- PROMPT
Scan the lines below; pull out those with "potential".

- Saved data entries
· · · ·

crystal & space group & case & method & volume [Å³/atom] \\
\hline
ZrTiVSi3 & Amm2 & - & PET-MAD-S 1.6 (machine-learned potential) & 16 \\
FeCoPtNi & Pmm2 & -0.8% uniaxial strain along [010] & EAM (force field) & 12 \\
ZrScPb$_2$ & Pmmm & - & PET-OMat-S (machine-learned potential) & 24 \\
ZrRuN2 & R-3m & - & WC & 10 \\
Simulation summary

ScIrCoGa [F-43m, cubic] was studied in SevenNet-0 (machine-learned potential), where its bulk modulus equals 168 GPa. AgScO2 [P63/mmc, hexagonal] was studied in DFT-PBEsol, where its mean lattice thermal conductivity at 300 K equals 20.82 W/(m K), its lattice thermal conductivity across the c axis at 300 K equals 16.87 W/(m K), its lattice thermal conductivity along the c axis at 300 K equals 28.74 W/(m K) and its mean lattice thermal conductivity at 300 K with a single isotope of each element equals 20.90 W/(m K).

· · · ·

- EXERCISE OUTPUT
ZrTiVSi3 & Amm2 & - & PET-MAD-S 1.6 (machine-learned potential) & 16 \\
ZrScPb$_2$ & Pmmm & - & PET-OMat-S (machine-learned potential) & 24 \\
ScIrCoGa [F-43m, cubic] was studied in SevenNet-0 (machine-learned potential), where its bulk modulus equals 168 GPa. AgScO2 [P63/mmc, hexagonal] was studied in DFT-PBEsol, where its mean lattice thermal conductivity at 300 K equals 20.82 W/(m K), its lattice thermal conductivity across the c axis at 300 K equals 16.87 W/(m K), its lattice thermal conductivity along the c axis at 300 K equals 28.74 W/(m K) and its mean lattice thermal conductivity at 300 K with a single isotope of each element equals 20.90 W/(m K).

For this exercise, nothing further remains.